§ **WORK ORDER**
Of the lines listed below, return exactly those that run from the line containing "O -3.174 9.371 0.29" through the line containing "Zn -0.046 2.882 1.658", both included.

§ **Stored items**
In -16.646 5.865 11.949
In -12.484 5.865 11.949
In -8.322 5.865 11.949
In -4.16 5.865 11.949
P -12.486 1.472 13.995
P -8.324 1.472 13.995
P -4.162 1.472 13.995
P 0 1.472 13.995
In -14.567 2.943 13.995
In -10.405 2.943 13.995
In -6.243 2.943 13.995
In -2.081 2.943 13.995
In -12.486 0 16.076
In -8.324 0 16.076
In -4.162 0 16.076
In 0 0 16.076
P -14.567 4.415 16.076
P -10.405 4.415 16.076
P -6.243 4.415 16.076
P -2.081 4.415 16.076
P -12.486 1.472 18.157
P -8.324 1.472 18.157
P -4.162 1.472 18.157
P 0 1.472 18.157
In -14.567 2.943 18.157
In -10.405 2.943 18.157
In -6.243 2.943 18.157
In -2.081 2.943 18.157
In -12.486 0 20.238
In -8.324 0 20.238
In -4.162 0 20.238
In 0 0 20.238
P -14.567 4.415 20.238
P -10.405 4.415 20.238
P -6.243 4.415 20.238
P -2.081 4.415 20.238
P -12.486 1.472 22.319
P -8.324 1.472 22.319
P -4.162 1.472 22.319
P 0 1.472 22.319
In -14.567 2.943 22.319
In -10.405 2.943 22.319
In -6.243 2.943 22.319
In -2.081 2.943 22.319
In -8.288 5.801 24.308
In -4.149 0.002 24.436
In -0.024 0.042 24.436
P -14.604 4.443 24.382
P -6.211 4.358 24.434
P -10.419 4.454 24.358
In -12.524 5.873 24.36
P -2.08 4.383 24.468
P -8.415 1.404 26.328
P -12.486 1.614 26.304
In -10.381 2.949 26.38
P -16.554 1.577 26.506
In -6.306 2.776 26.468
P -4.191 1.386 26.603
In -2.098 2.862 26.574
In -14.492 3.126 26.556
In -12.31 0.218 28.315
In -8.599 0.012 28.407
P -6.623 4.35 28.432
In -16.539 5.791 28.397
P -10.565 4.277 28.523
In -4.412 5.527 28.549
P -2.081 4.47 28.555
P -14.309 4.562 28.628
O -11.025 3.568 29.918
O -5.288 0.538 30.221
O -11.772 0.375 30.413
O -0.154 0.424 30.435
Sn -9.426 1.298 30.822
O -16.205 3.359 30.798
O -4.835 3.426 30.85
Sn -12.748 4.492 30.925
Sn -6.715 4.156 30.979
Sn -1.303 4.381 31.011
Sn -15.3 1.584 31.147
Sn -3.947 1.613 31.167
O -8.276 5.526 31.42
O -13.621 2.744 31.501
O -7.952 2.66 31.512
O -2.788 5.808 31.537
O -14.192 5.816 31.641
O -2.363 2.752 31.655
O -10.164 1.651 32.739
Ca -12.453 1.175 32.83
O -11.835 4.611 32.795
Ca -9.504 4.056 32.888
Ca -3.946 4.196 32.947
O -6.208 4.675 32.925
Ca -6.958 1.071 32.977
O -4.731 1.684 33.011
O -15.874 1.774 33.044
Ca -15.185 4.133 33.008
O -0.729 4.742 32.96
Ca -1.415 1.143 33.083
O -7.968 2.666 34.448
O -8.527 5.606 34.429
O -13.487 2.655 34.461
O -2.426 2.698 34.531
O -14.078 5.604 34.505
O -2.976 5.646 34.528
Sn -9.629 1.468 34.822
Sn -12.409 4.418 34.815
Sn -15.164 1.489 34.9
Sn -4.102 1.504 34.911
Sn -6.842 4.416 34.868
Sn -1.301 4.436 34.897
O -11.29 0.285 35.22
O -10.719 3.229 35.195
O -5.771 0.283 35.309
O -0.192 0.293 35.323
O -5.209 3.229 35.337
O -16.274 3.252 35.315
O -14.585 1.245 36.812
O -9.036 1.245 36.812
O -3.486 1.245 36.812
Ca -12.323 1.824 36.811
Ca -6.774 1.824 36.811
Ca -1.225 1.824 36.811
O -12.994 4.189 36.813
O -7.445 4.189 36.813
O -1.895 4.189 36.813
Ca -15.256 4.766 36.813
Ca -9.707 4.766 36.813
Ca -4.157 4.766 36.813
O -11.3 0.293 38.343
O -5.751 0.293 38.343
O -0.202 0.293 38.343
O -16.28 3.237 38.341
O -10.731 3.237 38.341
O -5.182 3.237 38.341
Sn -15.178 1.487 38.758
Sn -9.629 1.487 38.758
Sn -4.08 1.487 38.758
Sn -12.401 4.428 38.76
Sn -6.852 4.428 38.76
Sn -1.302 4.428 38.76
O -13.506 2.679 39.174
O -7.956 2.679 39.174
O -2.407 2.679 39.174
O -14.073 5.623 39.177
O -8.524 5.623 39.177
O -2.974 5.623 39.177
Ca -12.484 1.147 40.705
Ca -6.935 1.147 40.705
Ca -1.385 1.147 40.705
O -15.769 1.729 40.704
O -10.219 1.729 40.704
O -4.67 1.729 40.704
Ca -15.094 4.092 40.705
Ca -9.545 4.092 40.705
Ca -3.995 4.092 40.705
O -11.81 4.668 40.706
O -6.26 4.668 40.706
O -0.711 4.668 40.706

...

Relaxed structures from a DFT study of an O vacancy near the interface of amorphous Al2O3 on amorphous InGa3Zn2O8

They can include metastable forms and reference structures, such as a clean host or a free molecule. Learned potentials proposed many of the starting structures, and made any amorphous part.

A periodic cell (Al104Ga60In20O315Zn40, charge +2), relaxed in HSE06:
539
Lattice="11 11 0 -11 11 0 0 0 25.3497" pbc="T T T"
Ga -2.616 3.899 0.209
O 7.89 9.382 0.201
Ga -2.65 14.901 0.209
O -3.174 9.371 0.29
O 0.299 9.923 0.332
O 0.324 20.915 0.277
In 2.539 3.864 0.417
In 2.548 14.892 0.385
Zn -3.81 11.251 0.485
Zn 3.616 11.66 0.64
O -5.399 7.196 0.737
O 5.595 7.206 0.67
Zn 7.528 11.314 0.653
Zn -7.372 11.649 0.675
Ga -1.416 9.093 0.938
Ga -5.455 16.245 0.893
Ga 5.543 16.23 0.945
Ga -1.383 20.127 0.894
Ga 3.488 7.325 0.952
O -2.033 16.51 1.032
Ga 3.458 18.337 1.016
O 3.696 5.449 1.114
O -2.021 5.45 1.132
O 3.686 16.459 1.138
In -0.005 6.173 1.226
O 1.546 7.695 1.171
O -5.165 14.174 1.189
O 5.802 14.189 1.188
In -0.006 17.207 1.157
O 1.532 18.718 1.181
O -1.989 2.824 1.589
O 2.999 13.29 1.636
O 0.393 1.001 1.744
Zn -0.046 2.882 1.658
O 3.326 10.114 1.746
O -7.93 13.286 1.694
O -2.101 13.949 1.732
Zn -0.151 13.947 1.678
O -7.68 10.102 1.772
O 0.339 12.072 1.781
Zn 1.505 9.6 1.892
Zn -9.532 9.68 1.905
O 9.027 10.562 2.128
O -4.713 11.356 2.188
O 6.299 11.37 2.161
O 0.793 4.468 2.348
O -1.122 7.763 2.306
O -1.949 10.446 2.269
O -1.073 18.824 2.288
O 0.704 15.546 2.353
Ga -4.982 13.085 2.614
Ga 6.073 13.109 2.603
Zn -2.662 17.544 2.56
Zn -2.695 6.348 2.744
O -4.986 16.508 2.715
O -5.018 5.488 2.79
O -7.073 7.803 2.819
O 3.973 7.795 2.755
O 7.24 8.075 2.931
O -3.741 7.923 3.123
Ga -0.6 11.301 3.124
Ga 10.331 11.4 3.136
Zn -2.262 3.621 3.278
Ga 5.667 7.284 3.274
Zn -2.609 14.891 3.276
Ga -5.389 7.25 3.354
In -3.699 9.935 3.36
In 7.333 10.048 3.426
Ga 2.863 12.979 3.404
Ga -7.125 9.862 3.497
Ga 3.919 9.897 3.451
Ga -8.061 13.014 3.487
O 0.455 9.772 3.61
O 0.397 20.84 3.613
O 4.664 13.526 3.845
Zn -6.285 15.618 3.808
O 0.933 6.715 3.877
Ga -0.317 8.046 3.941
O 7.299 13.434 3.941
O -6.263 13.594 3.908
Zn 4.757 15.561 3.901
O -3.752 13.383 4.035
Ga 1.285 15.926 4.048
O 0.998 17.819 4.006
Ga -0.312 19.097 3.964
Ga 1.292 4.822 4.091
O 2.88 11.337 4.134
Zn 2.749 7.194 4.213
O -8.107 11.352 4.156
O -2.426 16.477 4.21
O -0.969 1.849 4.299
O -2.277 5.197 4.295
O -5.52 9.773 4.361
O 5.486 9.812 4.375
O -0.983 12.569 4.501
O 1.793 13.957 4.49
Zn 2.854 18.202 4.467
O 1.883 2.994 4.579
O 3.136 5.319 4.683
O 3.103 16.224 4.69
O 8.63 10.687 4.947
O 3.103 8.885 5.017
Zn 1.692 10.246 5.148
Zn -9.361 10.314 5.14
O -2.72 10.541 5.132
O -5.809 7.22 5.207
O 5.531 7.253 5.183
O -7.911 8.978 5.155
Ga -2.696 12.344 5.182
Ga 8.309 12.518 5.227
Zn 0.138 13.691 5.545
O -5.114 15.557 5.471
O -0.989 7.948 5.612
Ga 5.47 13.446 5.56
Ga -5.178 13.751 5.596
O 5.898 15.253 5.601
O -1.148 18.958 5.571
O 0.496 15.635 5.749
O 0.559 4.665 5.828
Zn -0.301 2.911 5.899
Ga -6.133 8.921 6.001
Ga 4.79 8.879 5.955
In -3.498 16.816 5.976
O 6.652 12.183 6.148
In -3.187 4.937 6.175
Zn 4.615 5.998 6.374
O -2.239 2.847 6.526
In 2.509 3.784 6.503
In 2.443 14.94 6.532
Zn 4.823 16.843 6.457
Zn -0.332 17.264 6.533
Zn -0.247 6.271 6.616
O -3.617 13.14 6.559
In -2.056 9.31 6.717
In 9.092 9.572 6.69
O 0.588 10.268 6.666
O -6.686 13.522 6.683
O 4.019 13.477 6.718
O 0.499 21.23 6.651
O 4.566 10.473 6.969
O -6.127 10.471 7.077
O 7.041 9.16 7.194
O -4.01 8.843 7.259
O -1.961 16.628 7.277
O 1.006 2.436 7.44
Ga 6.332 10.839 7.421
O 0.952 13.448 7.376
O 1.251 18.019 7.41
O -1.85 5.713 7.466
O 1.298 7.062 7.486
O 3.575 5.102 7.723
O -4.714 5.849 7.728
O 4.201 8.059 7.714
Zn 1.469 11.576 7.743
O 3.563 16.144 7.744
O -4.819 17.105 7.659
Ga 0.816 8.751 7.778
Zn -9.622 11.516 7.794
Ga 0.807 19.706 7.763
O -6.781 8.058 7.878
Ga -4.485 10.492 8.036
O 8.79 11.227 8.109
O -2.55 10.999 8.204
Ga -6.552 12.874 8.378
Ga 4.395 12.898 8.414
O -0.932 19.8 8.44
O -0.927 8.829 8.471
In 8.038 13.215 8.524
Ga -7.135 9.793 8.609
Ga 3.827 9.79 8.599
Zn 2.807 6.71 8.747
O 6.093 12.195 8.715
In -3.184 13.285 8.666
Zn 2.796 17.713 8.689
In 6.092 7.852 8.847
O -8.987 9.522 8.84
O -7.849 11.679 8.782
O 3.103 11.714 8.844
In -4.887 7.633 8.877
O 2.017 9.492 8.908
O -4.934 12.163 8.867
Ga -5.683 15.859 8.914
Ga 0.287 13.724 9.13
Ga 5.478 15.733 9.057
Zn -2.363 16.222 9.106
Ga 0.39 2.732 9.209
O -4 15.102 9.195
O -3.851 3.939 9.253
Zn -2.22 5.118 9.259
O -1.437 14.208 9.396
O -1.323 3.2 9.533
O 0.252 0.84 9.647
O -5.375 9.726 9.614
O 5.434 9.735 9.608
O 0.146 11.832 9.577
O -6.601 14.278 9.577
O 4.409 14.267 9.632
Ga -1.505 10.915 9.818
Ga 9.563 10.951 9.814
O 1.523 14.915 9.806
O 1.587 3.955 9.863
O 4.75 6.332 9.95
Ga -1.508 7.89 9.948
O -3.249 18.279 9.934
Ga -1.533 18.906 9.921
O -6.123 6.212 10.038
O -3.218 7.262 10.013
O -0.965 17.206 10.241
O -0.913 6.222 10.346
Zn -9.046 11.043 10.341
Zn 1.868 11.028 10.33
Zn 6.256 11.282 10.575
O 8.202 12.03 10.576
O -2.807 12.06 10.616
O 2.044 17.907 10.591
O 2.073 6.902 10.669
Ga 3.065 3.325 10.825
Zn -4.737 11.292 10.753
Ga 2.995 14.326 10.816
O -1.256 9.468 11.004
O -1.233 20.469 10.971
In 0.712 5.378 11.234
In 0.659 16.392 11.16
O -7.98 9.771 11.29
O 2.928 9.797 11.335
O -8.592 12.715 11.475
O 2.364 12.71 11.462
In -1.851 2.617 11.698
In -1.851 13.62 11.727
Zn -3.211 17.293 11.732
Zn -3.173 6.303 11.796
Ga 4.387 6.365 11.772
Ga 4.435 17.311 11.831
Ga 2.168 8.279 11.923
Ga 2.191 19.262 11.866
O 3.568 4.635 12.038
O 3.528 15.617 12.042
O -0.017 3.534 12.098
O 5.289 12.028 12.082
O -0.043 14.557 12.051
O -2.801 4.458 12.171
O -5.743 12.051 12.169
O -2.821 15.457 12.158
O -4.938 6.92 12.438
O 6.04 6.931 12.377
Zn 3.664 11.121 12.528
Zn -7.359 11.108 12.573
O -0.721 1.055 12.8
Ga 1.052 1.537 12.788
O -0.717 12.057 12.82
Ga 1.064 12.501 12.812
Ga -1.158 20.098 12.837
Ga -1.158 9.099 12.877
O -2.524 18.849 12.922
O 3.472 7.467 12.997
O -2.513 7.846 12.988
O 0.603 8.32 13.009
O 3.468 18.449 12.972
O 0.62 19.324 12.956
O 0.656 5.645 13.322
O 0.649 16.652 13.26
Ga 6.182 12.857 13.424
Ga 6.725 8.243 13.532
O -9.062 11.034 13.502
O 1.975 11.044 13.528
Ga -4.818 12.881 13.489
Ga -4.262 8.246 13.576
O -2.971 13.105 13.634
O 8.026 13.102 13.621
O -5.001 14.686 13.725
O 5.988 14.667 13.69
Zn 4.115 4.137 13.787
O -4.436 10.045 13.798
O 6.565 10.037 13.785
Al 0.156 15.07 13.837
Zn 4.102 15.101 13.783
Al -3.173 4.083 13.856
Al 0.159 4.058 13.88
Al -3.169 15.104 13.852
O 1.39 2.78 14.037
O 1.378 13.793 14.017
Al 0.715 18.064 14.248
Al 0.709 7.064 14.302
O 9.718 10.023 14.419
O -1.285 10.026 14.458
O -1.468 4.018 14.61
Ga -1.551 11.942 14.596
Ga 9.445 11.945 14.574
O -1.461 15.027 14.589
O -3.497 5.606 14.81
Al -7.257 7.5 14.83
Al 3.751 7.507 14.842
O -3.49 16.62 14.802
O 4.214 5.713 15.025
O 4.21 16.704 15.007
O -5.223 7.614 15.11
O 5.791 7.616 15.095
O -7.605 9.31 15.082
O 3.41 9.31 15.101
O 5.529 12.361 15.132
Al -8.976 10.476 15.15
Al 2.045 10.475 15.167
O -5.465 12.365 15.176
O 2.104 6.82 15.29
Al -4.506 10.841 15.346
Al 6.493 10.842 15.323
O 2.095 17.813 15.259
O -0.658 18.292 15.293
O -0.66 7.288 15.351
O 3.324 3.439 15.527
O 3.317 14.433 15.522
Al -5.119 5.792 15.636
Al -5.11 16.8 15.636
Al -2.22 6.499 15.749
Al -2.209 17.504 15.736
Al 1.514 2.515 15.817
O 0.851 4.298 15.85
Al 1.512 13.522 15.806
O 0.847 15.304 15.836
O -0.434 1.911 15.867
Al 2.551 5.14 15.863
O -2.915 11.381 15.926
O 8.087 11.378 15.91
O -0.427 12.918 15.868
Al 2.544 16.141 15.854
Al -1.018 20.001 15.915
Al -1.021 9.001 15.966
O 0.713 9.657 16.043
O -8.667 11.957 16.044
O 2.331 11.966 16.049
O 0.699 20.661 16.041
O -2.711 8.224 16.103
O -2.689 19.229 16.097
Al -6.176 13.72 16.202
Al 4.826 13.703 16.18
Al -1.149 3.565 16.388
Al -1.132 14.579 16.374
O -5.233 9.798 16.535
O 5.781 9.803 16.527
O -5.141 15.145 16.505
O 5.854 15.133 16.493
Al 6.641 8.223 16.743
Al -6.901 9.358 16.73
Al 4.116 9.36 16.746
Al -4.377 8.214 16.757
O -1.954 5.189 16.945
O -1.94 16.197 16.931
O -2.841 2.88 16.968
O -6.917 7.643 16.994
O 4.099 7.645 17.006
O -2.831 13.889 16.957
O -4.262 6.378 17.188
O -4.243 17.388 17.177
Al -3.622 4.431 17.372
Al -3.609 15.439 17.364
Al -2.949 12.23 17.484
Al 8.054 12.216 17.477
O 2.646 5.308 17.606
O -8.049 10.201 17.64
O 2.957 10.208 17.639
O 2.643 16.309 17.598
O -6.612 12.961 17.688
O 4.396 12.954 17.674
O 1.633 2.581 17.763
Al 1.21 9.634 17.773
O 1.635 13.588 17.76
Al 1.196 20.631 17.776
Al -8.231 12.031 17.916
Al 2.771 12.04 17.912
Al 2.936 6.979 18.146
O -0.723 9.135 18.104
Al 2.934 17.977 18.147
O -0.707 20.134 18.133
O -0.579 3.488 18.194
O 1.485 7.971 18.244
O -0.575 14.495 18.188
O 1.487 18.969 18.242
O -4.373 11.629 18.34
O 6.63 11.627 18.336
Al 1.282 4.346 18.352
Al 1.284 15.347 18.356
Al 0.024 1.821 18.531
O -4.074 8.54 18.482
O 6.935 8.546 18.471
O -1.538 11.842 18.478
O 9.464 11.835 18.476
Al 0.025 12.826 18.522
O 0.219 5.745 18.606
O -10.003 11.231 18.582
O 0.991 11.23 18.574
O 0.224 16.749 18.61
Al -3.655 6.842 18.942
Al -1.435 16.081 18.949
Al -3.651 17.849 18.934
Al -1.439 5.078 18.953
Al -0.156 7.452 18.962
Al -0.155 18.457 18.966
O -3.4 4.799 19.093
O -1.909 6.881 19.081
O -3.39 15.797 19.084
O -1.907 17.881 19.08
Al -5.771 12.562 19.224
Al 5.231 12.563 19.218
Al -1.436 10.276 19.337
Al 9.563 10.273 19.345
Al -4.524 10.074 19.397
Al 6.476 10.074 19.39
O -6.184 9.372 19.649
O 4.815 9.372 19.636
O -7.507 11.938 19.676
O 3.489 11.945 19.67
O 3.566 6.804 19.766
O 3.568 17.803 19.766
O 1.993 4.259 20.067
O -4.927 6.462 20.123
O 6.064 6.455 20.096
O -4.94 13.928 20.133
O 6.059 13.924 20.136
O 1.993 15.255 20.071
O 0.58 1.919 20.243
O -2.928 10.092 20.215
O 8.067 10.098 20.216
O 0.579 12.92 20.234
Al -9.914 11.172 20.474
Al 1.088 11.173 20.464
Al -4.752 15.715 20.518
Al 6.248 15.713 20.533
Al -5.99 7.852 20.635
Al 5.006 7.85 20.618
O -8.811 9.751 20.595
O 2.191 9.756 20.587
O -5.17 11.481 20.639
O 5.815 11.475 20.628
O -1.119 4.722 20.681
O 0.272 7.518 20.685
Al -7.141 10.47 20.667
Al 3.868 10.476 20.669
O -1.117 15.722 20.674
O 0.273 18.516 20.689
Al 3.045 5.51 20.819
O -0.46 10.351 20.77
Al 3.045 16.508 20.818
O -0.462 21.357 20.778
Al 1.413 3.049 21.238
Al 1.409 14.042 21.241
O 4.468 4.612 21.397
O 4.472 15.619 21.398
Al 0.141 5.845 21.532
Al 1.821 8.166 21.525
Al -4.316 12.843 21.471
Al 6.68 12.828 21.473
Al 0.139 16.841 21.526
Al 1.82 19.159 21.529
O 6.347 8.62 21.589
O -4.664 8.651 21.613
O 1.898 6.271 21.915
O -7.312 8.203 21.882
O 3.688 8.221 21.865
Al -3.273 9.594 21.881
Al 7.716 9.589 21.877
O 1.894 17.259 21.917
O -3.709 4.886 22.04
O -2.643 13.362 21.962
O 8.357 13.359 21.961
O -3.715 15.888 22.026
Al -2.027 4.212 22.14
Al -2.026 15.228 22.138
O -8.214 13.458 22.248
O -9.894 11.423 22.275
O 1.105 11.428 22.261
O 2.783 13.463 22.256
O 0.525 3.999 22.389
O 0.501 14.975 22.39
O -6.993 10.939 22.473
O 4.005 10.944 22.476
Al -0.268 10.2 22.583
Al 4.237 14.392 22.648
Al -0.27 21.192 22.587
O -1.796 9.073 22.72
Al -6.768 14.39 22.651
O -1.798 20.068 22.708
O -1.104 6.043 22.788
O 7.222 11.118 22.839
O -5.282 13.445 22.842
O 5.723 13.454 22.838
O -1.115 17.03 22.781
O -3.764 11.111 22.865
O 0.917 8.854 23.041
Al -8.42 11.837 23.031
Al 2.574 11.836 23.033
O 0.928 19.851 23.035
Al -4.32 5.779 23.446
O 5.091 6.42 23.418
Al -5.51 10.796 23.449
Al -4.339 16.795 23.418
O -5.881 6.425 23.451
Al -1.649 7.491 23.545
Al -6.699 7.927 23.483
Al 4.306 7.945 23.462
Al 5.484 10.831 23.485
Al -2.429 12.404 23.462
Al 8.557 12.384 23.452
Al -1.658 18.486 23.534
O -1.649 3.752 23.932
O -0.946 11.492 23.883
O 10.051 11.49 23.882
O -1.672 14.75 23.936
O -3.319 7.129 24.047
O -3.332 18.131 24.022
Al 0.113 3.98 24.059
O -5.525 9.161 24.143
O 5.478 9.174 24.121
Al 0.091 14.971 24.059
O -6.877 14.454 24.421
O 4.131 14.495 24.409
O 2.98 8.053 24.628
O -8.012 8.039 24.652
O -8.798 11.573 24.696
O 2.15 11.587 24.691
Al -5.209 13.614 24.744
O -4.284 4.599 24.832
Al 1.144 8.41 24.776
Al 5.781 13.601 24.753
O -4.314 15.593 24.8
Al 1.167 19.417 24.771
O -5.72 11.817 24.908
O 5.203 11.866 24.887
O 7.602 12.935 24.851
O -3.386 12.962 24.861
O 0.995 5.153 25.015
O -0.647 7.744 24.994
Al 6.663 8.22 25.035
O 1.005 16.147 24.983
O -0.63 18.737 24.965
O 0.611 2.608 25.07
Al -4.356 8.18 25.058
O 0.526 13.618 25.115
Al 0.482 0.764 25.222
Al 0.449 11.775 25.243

§ **SOLUTION TO THIS EXERCISE**
O -3.174 9.371 0.29
O 0.299 9.923 0.332
O 0.324 20.915 0.277
In 2.539 3.864 0.417
In 2.548 14.892 0.385
Zn -3.81 11.251 0.485
Zn 3.616 11.66 0.64
O -5.399 7.196 0.737
O 5.595 7.206 0.67
Zn 7.528 11.314 0.653
Zn -7.372 11.649 0.675
Ga -1.416 9.093 0.938
Ga -5.455 16.245 0.893
Ga 5.543 16.23 0.945
Ga -1.383 20.127 0.894
Ga 3.488 7.325 0.952
O -2.033 16.51 1.032
Ga 3.458 18.337 1.016
O 3.696 5.449 1.114
O -2.021 5.45 1.132
O 3.686 16.459 1.138
In -0.005 6.173 1.226
O 1.546 7.695 1.171
O -5.165 14.174 1.189
O 5.802 14.189 1.188
In -0.006 17.207 1.157
O 1.532 18.718 1.181
O -1.989 2.824 1.589
O 2.999 13.29 1.636
O 0.393 1.001 1.744
Zn -0.046 2.882 1.658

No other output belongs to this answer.